→ Problem to solve: Once the line with "At the ML-r2SCAN level, LaZn" is found in the entries below, repeat it and each following line exactly, up to and including the line with "of 238 GPa.". Add no other lines.

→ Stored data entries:
Neural-network predictions for known or invented materials

At the ML-r2SCAN level, LaZn (space group No. 63) shows a stiffness coefficient c$_{11}$ of 68 GPa.
According to ML-r2SCAN+rVV10, BaZn$_{3}$Hf$_{2}$ (space group No. 12) has a stiffness coefficient c$_{11}$ of 98 GPa.
According to ML-r2SCAN, Pd$_{2}$In$_{3}$Si (space group No. 65) has a stiffness coefficient c$_{11}$ of 136 GPa.
At the ML-r2SCAN level, Rb$_{3}$Po$_{4}$O$_{12}$ (space group No. 229) shows a stiffness coefficient c$_{11}$ of 238 GPa.
According to ML-r2SCAN, SmCoIrSi$_{2}$ (space group No. 139) has a stiffness coefficient c$_{11}$ of 310 GPa.
According to ML-r2SCAN, GaCo$_{9}$In$_{2}$ (space group No. 123) has a stiffness coefficient c$_{11}$ of 204 GPa.
At the ML-r2SCAN level, Zr$_{3}$Ti$_{3}$Cu$_{7}$Rh$_{7}$ (space group No. 166) shows a stiffness coefficient c$_{11}$ of 279 GPa.
According to ML-r2SCAN, SrPt$_{2}$Cu (space group No. 166) has a stiffness coefficient c$_{11}$ of 219 GPa.
At the ML-r2SCAN+U level, CsMo2O2(SbO4)(Sb2O7) (space group P2/c) shows a stiffness coefficient c$_{11}$ of 81 GPa.
At the ML-r2SCAN level, Ir$_{2}$Rh$_{4}$Al$_{5}$ (space group No. 69) shows a stiffness coefficient c$_{11}$ of 362 GPa.
According to ML-r2SCAN, CoNd₄OSe₆ (space group #186) has a stiffness coefficient c$_{11}$ of 104 GPa.
At the ML-r2SCAN level, Sc$_{5}$W$_{11}$ (space group No. 123) shows a stiffness coefficient c$_{11}$ of 317 GPa.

→ Response for this exercise:
At the ML-r2SCAN level, LaZn (space group No. 63) shows a stiffness coefficient c$_{11}$ of 68 GPa.
According to ML-r2SCAN+rVV10, BaZn$_{3}$Hf$_{2}$ (space group No. 12) has a stiffness coefficient c$_{11}$ of 98 GPa.
According to ML-r2SCAN, Pd$_{2}$In$_{3}$Si (space group No. 65) has a stiffness coefficient c$_{11}$ of 136 GPa.
At the ML-r2SCAN level, Rb$_{3}$Po$_{4}$O$_{12}$ (space group No. 229) shows a stiffness coefficient c$_{11}$ of 238 GPa.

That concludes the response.